Extract the entries in their exact form.

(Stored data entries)
━━━━━━━━━━

## bixbyite In2O3 (Ia-3), oxygen-site selenium (Se_{O}), neutral, 1e20 defects/cm³
HSE06 (partly with r2SCAN force constants) + T-matrix and Boltzmann transport results
remark: the same calculation in r2SCAN missed its lab check
lattice thermal conductivity at 300 K with defect scattering from the mass difference only: 12.4 W/m·K
lattice thermal conductivity at 300 K with defect scattering from force-constant changes only: 10.9 W/m·K

## MgO, magnesium-site lanthanum (La_{Mg}), charge +1, no free-carrier scattering, 1e20 defects/cm³
HSE06 (partly with r2SCAN force constants) + T-matrix and Boltzmann transport results
remark: the same calculation in r2SCAN missed its lab check on dopants that give free carriers
lattice thermal conductivity at 300 K with defect scattering from the mass difference only: 43.6 W/m·K

## 4H-SiC, silicon-site phosphorus (P_{Si}), 4H polytype, quasi-cubic (k) Si site, charge +1, no free-carrier scattering, averaged over directions
PBEsol (partly with r2SCAN force constants) + T-matrix and Boltzmann transport results
remark: the same calculation in r2SCAN missed its lab check on dopants that give free carriers; the defect's scattering is probably a little low
lattice contribution to the thermal conductivity at 300 K with 1 × 10¹⁷ defects per cm³: 425 W/m·K
lattice thermal conductivity (LTC) with 1 × 10^18 defects/cm^3 at T = 300 K: 425 W/m·K
lattice thermal conductivity at 300 K for a defect concentration of 1 × 10¹⁹ cm⁻³: 424 W/m·K
k_ph (300 K, defect conc. 1e20 cm⁻³): 408 W/m·K
κ_ph (T = 300 K, n_def = 1 × 10²¹ cm⁻³): 325 W/m·K

## AlN, nitrogen-site selenium (Se_{N}), charge -1, no free-carrier scattering, 1e20 defects/cm³, averaged over directions
r2SCAN + T-matrix and Boltzmann transport results
remark: this method missed its lab check on dopants that give free carriers; the defect's scattering is probably a little low
lattice thermal conductivity at 300 K with defect scattering from force-constant changes only: 173 W/m·K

━━━━━━━━━━

• ANSWER SECTION
## bixbyite In2O3 (Ia-3), oxygen-site selenium (Se_{O}), neutral, 1e20 defects/cm³
HSE06 (partly with r2SCAN force constants) + T-matrix and Boltzmann transport results
remark: the same calculation in r2SCAN missed its lab check
lattice thermal conductivity at 300 K with defect scattering from the mass difference only: 12.4 W/m·K
lattice thermal conductivity at 300 K with defect scattering from force-constant changes only: 10.9 W/m·K

## MgO, magnesium-site lanthanum (La_{Mg}), charge +1, no free-carrier scattering, 1e20 defects/cm³
HSE06 (partly with r2SCAN force constants) + T-matrix and Boltzmann transport results
remark: the same calculation in r2SCAN missed its lab check on dopants that give free carriers
lattice thermal conductivity at 300 K with defect scattering from the mass difference only: 43.6 W/m·K

## 4H-SiC, silicon-site phosphorus (P_{Si}), 4H polytype, quasi-cubic (k) Si site, charge +1, no free-carrier scattering, averaged over directions
PBEsol (partly with r2SCAN force constants) + T-matrix and Boltzmann transport results
remark: the same calculation in r2SCAN missed its lab check on dopants that give free carriers; the defect's scattering is probably a little low
lattice contribution to the thermal conductivity at 300 K with 1 × 10¹⁷ defects per cm³: 425 W/m·K
lattice thermal conductivity (LTC) with 1 × 10^18 defects/cm^3 at T = 300 K: 425 W/m·K
lattice thermal conductivity at 300 K for a defect concentration of 1 × 10¹⁹ cm⁻³: 424 W/m·K
k_ph (300 K, defect conc. 1e20 cm⁻³): 408 W/m·K
κ_ph (T = 300 K, n_def = 1 × 10²¹ cm⁻³): 325 W/m·K

## AlN, nitrogen-site selenium (Se_{N}), charge -1, no free-carrier scattering, 1e20 defects/cm³, averaged over directions
r2SCAN + T-matrix and Boltzmann transport results
remark: this method missed its lab check on dopants that give free carriers; the defect's scattering is probably a little low
lattice thermal conductivity at 300 K with defect scattering from force-constant changes only: 173 W/m·K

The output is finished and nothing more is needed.